GOAL OF THE EXERCISE:
For the data below, give the number of lines containing "Cmcm" and nothing more.

(SUPPLIED DATA)

Output of a DFT surrogate for known or invented materials (not simulated directly).

Al8Co3Ni3Se2 (P4mm, tetragonal) by ML-DFT (r2SCAN) -> formation energy -0.6 eV per atom
Cu2CdSiS4(110) covered by SnSe(100) [Pnma] by ML-r2SCAN+rVV10 with HSE06 band edges -> valence offset (film less substrate) 0.5 eV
Q: What does ML-r²SCAN give for melt-quenched amorphous Si37.4Ge2.8O18.5N41.3 (remark: a learned potential made the glass)?
A: The DC dielectric constant is 7.40.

A fitted model's guesses for possibly hypothetical materials (not first-principles results)

Q: What does ML-HSE06 give for AuCr4GaS8 in F-43m, #216?
A: The predicted band gap Eg is 1.39 eV.

Q: What does ML-r²SCAN give for a (001)-oriented GaPd3 surface in Pmmn, #59?
A: The S adsorption energy (r2SCAN) is -1.27 eV.

Task: estimate the ML-r²SCAN result for the dilute limit of Sb doping in Ir in Fm-3m, #225.
Answer: enthalpy of dissolution of the solute from its elemental form 1.31 eV

Task: estimate the ML-r2SCAN+rVV10 result for Pm-3m NdCd(100) on Pm-3m ZrRu(110), fit 4 (remark: this method failed a lab check).
Answer: ideal work of separation (W_sep) 2.73 J/m2

Task: estimate the ML-r2SCAN+rVV10 with HSE06 band edges result for Rh(001)/SrHfO3(001).
Answer: Schottky barrier height for electrons 2.43 eV

Task: estimate the ML-HSE06 + spin-orbit coupling result for the junction between HgxCd1−xTe (x = 0.6875) and MgSe1−xTex (x = 0.75) (substrate: Zn0.375Cd0.625Se(001)) (remark: this method failed a lab check).
Answer: valence-band offset (Hg0.6875Cd0.3125Te minus MgSe0.25Te0.75) 1.17 eV

Q: What does ML-HSE06 give for an oxygen vacancy in As10Mo3O24 in C2, #5 (remark: further charges may be stable)?
A: The acceptor ionization energy (0/-) is 2.93 eV.

Q: What does ML-DD-RSH-CAM give for a selenium vacancy in AgAl3P2Se2 in P-4m2, #115 (remark: further charges may be stable)?
A: The acceptor ionization energy (0/-) is 1.47 eV.

Task: estimate the ML-r2SCAN+rVV10 result for tetragonal Mo2B(001)/hexagonal Ba4Ta2O9(0001) (remark: this method failed a lab check).
Answer: ideal work of separation (W_sep) 0.43 J/m2

Q: What does ML-r2SCAN with HSE06 band edges give for Cd on Ag's site in Ag3CuS2 in I41/a (remark: further charges may be stable)?
A: The (+/0) defect level above the top of the valence band is 1.61 eV.

Q: What does ML-r2SCAN with HSE06 band edges give for the interface between VIr3 and Si(111), with Be segregation (remark: this method failed a lab check)?
A: The Schottky barrier height for electrons is 0.77 eV.

Task: estimate the ML-r2SCAN+rVV10 with HSE06 band edges result for tantalum incorporated on the magnesium sublattice in MgSe2Zn in P-4m2, #115 (remark: further charges may be stable).
Answer: acceptor ionization energy (0/-) 3.03 eV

Estimates, from a fitted model

Columns: ML-estimated electron effective mass [m₀]; ML-estimated Young's modulus [GPa]; ML-estimated ΔH_f [eV/atom]; ML-estimated T_m [K]
Re2O2NI (C2/c): 0.8 102 -0.83 1433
Learned estimates of DFT results (not first-principles results):

PuTe₇Pd₇I₁₀Br₇ (P1̄, triclinic) by ML-r²SCAN+rVV10 -> average electron effective mass 1.76 m₀
BaMo2O6 (C2/m) by ML-HSE06 with spin-orbit coupling where it matters, over all directions -> average electron effective mass 4.5 m₀
YBO3 (Pnma) by ML-r²SCAN+U -> average electron effective mass 1.49 m₀
Fr₃(B₁₂H₁₂)Br (R3̄m, rhombohedral) by ML-r2SCAN meta-GGA -> average electron effective mass 0.38 m₀
C18H16Au4N2O2 (P-1) by ML-r²SCAN+rVV10 -> average electron effective mass 2.04 m₀
C₁₃H₁₅N₃O₂S (P1̄, triclinic) by ML-r²SCAN, without spin-orbit coupling, over all directions -> average electron effective mass 6.8 m₀
BaPr2Ga2Fe2Se9 (Cm) by ML-r²SCAN+rVV10 -> average electron effective mass 3.7 m₀
RbLiY8Tl3Ag3O16 (P-1) by ML-r2SCAN meta-GGA -> average electron effective mass 1.01 m₀
Sr₂Ti₂C₂N₂O₇ (Pc, monoclinic) by ML-r2SCAN meta-GGA -> average electron effective mass 3.7 m₀
RbPaSb₂ (R3̄m, rhombohedral) by ML-r²SCAN+rVV10 -> average electron effective mass 9.6 m₀
Ba₂LaSbO₆ (R3̄, rhombohedral) by ML-r2SCAN meta-GGA -> average electron effective mass 0.57 m₀
MgAs₂O₆ (C2/m, monoclinic) by ML-r2SCAN meta-GGA -> average electron effective mass 0.41 m₀
Sr₂MnTiSe₅ (Cmc2₁, orthorhombic) by ML-r²SCAN+rVV10 -> average electron effective mass 1.09 m₀
Rb₃Al₄Ga₃Se₁₄S₄ (C2/c, monoclinic) by ML-r²SCAN+rVV10 -> average electron effective mass 1.59 m₀
Rb₂Ba₂SbF₁₁ (Cmcm, orthorhombic) by ML-r2SCAN meta-GGA -> average electron effective mass 1.13 m₀
TlSbP2S6 (P21) by ML-r²SCAN+rVV10 -> average electron effective mass 1.48 m₀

{"compound": "HfZn₄P₄(110) surface", "space_group": "I-42d, #122", "method": "ML-DFT (r2SCAN)", "surface energy [J/m²]": 0.6}
{"compound": "VO2", "space_group": "P4/ncc", "system": "neutral O vacancy, O-rich", "method": "ML-r²SCAN+U", "formation energy [eV]": 3.8}
{"compound": "interface of CdTe with In₀.₃₁₂₅Ga₀.₆₈₇₅Sb, strained to InAs (110)", "method": "ML-HSE06 with spin–orbit coupling", "remark": "this method failed a lab check", "electron barrier from the first layer into the second [eV]": -0.1}
{"compound": "interface of Ba₀.₅Sr₀.₅HfO₃ with La₀.₅Y₀.₅ScO₃, strained to LaScO₃ (001)", "method": "an ML model of a dielectric-dependent hybrid with spin–orbit coupling", "remark": "this method failed a lab check", "hole barrier from the first layer into the second [eV]": -0.5}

According to ML-r2SCAN+rVV10, Pr3IrTe4 (space group Cc) has a ΔH_f of -1.5 eV/atom.

According to ML-HSE06, AgMg2GaTe4 (space group R-3) has a ΔH_f of -0.7 eV/atom.

According to ML-r2SCAN, ScCuGe (space group Pnma) has a ΔH_f of -0.7 eV/atom.

According to ML-r2SCAN+rVV10, Sr4NiOsSe7 (space group Ama2) has a ΔH_f of -1.5 eV/atom.

At the ML-HSE06 level, GaAs3O9 (space group C2/c) shows a ΔH_f of -1.3 eV/atom.

According to ML-r2SCAN, Cu6Ca5Ga (space group Cmmm) has a ΔH_f of -0.1 eV/atom.

At the ML-r2SCAN level, RuSiO5 (space group P2) shows a ΔH_f of -1.7 eV/atom.

According to ML-r2SCAN, Er10Zn20Ga15Ag2Au3 (space group R3m) has a ΔH_f of -0.5 eV/atom.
The reference value for the ML-estimated polycrystalline bulk modulus of Pd0.87Ir0.13 is 193 gigapascals.
The reference value for the ML-estimated polycrystalline bulk modulus of Ta2SnC is 197 gigapascals.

formula, symmetry, system, theory, remark, result
LiMg2GaTe4, "I-42m, no. 121", -, ML-DFT-r2SCAN, -, "κL (avg., isotopically pure, 300 K, r2SCAN-BTE) 7.0 W m-1 K-1"
Na9ScMo6O24, "R-3, no. 148", "neutral oxygen vacancy, O-rich", ML-r²SCAN+U, -, ΔEf 4.67 eV
Sr3SnTe4, "P-1, no. 2", -, ML-r²SCAN+rVV10, -, estimated band gap Eg 1.75 eV
Al alloyed with Ba (T = 800 K), -, -, ML-DFT-r2SCAN, -, Gibbs free energy of grain boundary segregation -2.21 eV
1L-arsenene in contact with Os (0001), -, -, ML-r²SCAN+rVV10 with HSE06 band edges, this method failed a lab check, n-type Schottky barrier 0.86 eV
HgSnF6, P42/mcm, -, ML-DFT-HSE06, -, estimated band gap Eg 4.20 eV
LaAuIn4Si2, "R-3m, no. 166", -, ML-DFT-r2SCAN, -, shear elastic modulus 29.7 GPa
Cd3TeCs6, "Pnn2, no. 34", -, ML-r²SCAN+rVV10, -, formation energy from the elements -0.36 eV/atom
α-BiTaO4 (010)/C15 PrMg2 (111) junction, -, -, ML-r²SCAN+rVV10, this method failed a lab check, interfacial work of separation 3.06 J/m^2
"gallium-tellurium-selenium glass (17 at.% Ga, 61 at.% Te and 22 at.% Se)", -, -, ML-r²SCAN with HSE06's shift, a learned potential made the glass; this method failed a lab check, estimated optical gap E_opt from Tauc extrapolation 0.68 eV
Si-Bi-Ga-O glass (cation ratio Si:Bi:Ga = 66:22:12), -, -, ML-r²SCAN with HSE06's shift, a learned potential made the glass; this method failed a lab check, estimated optical gap E_opt from Tauc extrapolation 4.67 eV
(1 0 1)-oriented Be2SiSe4 surface, "I-42m, no. 121", -, ML-RPBE, -, ΔE_H (RPBE) 1.01 eV
Ca5MnN5, "Pbcm, no. 57", -, ML-DFT-HSE06, -, estimated band gap Eg 2.03 eV
Cs2NaYI6, "Fm-3m, no. 225", -, ML-DFT-r2SCAN, -, ε(0) 8.1
β-AlGaO3/β-Al1.5Ga0.5O3 on β-Ga2O3(010), -, -, an ML model of a dielectric-dependent hybrid+SOC, this method failed a lab check, conduction band offset Ec(second layer) − Ec(first layer) 0.38 eV
(1 0 0)-oriented BaRh2P2 surface, "I4/mmm, no. 139", -, ML-DFT-r2SCAN, -, surface energy σ 0.87 J/m^2
BeZnBiSb2As, "P41212, no. 92", "antimony vacancy, in the growth that favours it most", ML-r²SCAN with HSE06 band edges, further charges may be stable, defect formation enthalpy with the Fermi energy at midgap 1.69 eV
GdCrCl6, "C2, no. 5", -, ML-DFT-HSE06, -, estimated band gap Eg 4.08 eV
"gallium-arsenic-selenium glass (12 at.% Ga, 5 at.% As and 83 at.% Se)", -, -, ML-DFT-r2SCAN, a learned potential made the glass, low-frequency dielectric constant 10.4
crystalline IrWC2/HfO2 gate stack, -, -, ML-DFT-r2SCAN, a learned potential made the glass, unrelaxed work of separation 1.69 J/m^2
PbReO3F3, "R3, no. 146", -, ML-DFT-r2SCAN, -, compression modulus 30.0 GPa
magnesium telluride, "P63/mmc, no. 194", fluorine incorporated on the tellurium sublattice, ML-DD-RSH-CAM, further charges may be stable, E(+/0) - E_VBM 1.66 eV
1L-PtTe2 in contact with Sn (100), -, -, ML-r²SCAN+rVV10 with HSE06 band edges, this method failed a lab check, n-type Schottky barrier 0.68 eV
"crystalline Ti3RhN4/HfSiO4 gate stack, interfacial oxygen 4.5 nm⁻²", -, -, ML-DFT-r2SCAN, a learned potential made the glass, unrelaxed work of separation 2.72 J/m^2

- SmInSb2(131) surface [#20]: an ML model of the study of adsorption in HSE06+D4 (starting from r2SCAN's structures) adsorption energy of N by HSE06+D4 0.39 eV
- NiAu2(0001) surface [#194]: ML-RPBE adsorption energy of O by RPBE 2.79 eV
Neural-network predictions (not calculations)

ferroelectric orthorhombic ZrO2(110)/Ca2Ta2O7(110) stack; ML-r²SCAN+rVV10 with HSE06 band edges; conduction offset (film less substrate): 0.61 eV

crystal, symmetry, system, method, result
SnNp6O2F22, No. 186, -, ML-r²SCAN, predicted E_gap 0.88 eV
Mg11Ta4O21, P-3c1, -, ML-r²SCAN+U, electron effective mass 2.38 m_e
Sc2SiTe, No. 194, -, "ML-r²SCAN, quasi-harmonic to first order", r²SCAN orientation-averaged coefficient of linear thermal expansion at 300 K 11.3 ×10⁻⁶ K⁻¹
W2UTe5I, No. 59, -, ML-HSE06, predicted E_gap 0.86 eV
Bi3SbO7, No. 63, "Bi vacancy (Va_{Bi}) diffusion, ion charge: 3, path: the easiest", ML-HSE06 on a learned potential's paths, migration barrier 2.05 eV
lanthanum gold tin selenide (La3AuSnSe7), No. 173, -, ML-r²SCAN+rVV10, bulk modulus B 56 GPa
Be8Si7GeAs16, I-4, (105) surface, ML-r²SCAN, surface formation energy 1.07 J/m^2
(10-11)-oriented Nb7CrB28Os7 surface, No. 187, -, ML-r²SCAN, surface formation energy 2.97 J/m^2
Properties predicted by machine learning for real and hypothetical materials.

GeS monolayer on a VTe2 electrode | ML-r2SCAN+rVV10 | unrelaxed work of separation 0.32 J/m²
a-(Ti0.45Zr0.35Hf0.2)O2 | ML-r2SCAN+rVV10 (remark: a learned potential made the glass) | Young's modulus 134 GPa
amorphous Ge34Si8Se58 | ML-r2SCAN+D3 (remark: a learned potential made the glass) | formation energy -0.22 eV/atom
C11H15NO4 (space group P21) | ML-r2SCAN | mean electron effective mass 7.9 electron masses
F-43m TiPtGe (100)/P4mm BaTiO3 (110) interface, fit 2 | ML-r2SCAN+rVV10 with HSE06 band edges | valence offset (film less substrate) 2.95 eV
Ti3SbC (310) surface (space group Pm-3m, no. 221) | ML-r2SCAN | work function 3.57 eV
Ta5C3N2 (space group R-3m) | ML-r2SCAN, quasi-harmonic to first order | mean linear thermal expansion at 300 K by r2SCAN 6.2 10⁻⁶/K
a-Na29.5Ga11.4In10.9O48.2 | ML-r2SCAN+rVV10 (remark: a learned potential made the glass) | density 4.35 g/cm³
Ga0.625Al0.375As/Ga0.75Al0.25P heterostructure, (110) orientation, at the in-plane lattice constant of AlP | ML-HSE06+SOC (remark: this method failed a lab check) | hole barrier from the first layer into the second 0.69 eV
BaSr2SiAg2Pd10 (space group F-43m, no. 216) | ML-r2SCAN | estimated band gap 0.00 eV
a-Zr30.1Ba4.9O65 | ML-r2SCAN with HSE06's shift (remark: a learned potential made the glass; this method failed a lab check) | estimated Tauc gap 5.17 eV
CaMg2Au (space group Cmcm, no. 63), neutral vacant Mg site, Mg-rich regime | ML-r2SCAN | formation energy 1.28 eV
tricalcium uranate (Ca3UO6) (space group P21/c, no. 14) | ML-r2SCAN | static dielectric constant 16.4
I-42d CuGaS2 (101)/P21/c ZnAs2 (010) interface | ML-r2SCAN+rVV10 with HSE06 band edges | valence offset (film less substrate) -0.69 eV
R-3m Bi3Se4 (0001)/P63/mmc BaNiO3 (10-10) | ML-r2SCAN+rVV10 (remark: this method failed a lab check) | work of separation 0.31 J/m²
FeMo3S4 (001) surface (space group P-1, no. 2), from the bulk band edges | ML-r2SCAN | ionization potential 5.01 eV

(End SUPPLIED DATA)

TASK ANSWER:
2